INSTRUCTIONS FOR THE TASK — Look below for the line with "formation energy from the elements: -0.79", and from there restate every line word for word until the entries end.

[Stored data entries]
hexagonal Ir3Ti2Zr3 in P63/mcm, no. 193
functional: r2SCAN-L
remark: doubtful: it includes the strain energy of another functional's geometry
formation energy from the elements: -0.83 eV per atom

orthorhombic Hg2CdTe3 in Pmm2, no. 25
functional: SCAN
remark: doubtful: it includes the strain energy of another functional's geometry
formation energy from the elements: -0.26 eV per atom

zincblende beryllia
functional: LDA
formation energy from the elements: -3.08 eV per atom
experiment: BeO (P63mc): formation enthalpy = -608.6 kJ/mol (298 K)

rhombohedral KBS2 (potassium metathioborate) in R-3c, no. 167
functional: BEEF-vdW
remark: doubtful: it includes the strain energy of another functional's geometry
formation energy from the elements: -0.97 eV per atom

tetragonal Li3PS4 (lithium orthothiophosphate) in I-42m, no. 121
functional: PBEsol
formation energy from the elements: -0.95 eV per atom

trigonal Mg6Ba6As5PH6 in P31m, no. 157
functional: HSE06
formation energy from the elements: -0.94 eV per atom

tetragonal Mn3NbTiHf in I4/mmm, no. 139
functional: r²SCAN
remark: doubtful
formation energy from the elements: -0.04 eV per atom

tetragonal TlHg2AgS4 in I-42m, no. 121
functional: r2SCAN+SOC
formation energy from the elements: -0.24 eV per atom

Ta12RhAuSb2 in Pmm2
functional: HSE06
formation energy from the elements: -0.21 eV per atom

RbCa2Cl5 in Immm
functional: PBEsol
formation energy from the elements: -2.36 eV per atom

tetragonal ZrYGe in I4/mmm, no. 139
functional: vdW-DF3-opt1
remark: doubtful: it includes the strain energy of another functional's geometry
formation energy from the elements: -0.77 eV per atom

MgTiIrPt in I-4m2
functional: PBEsol
formation energy from the elements: -0.79 eV per atom

SrCaZn2Sn2 in P3m1
functional: PET-OMAD-S (machine-learned potential)
formation energy from the elements: -0.54 eV per atom

Nb3Br8 in P-3m1, sheet, 1 layer
functional: HSE06+D3(BJ)
remark: doubtful: it includes the strain energy of another functional's geometry
formation energy from the elements: -1.12 eV per atom

monoclinic MoW2TaSe8 in Cm, no. 8
functional: optB88-vdW
remark: doubtful: it includes the strain energy of another functional's geometry
formation energy from the elements: -0.57 eV per atom

tetragonal VWO4 in P-421m, no. 113
functional: HSE06
remark: doubtful: it includes the strain energy of another functional's geometry
formation energy from the elements: -2.17 eV per atom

SOLUTION TO THIS TASK —
formation energy from the elements: -0.79 eV per atom

SrCaZn2Sn2 in P3m1
functional: PET-OMAD-S (machine-learned potential)
formation energy from the elements: -0.54 eV per atom

Nb3Br8 in P-3m1, sheet, 1 layer
functional: HSE06+D3(BJ)
remark: doubtful: it includes the strain energy of another functional's geometry
formation energy from the elements: -1.12 eV per atom

monoclinic MoW2TaSe8 in Cm, no. 8
functional: optB88-vdW
remark: doubtful: it includes the strain energy of another functional's geometry
formation energy from the elements: -0.57 eV per atom

tetragonal VWO4 in P-421m, no. 113
functional: HSE06
remark: doubtful: it includes the strain energy of another functional's geometry
formation energy from the elements: -2.17 eV per atom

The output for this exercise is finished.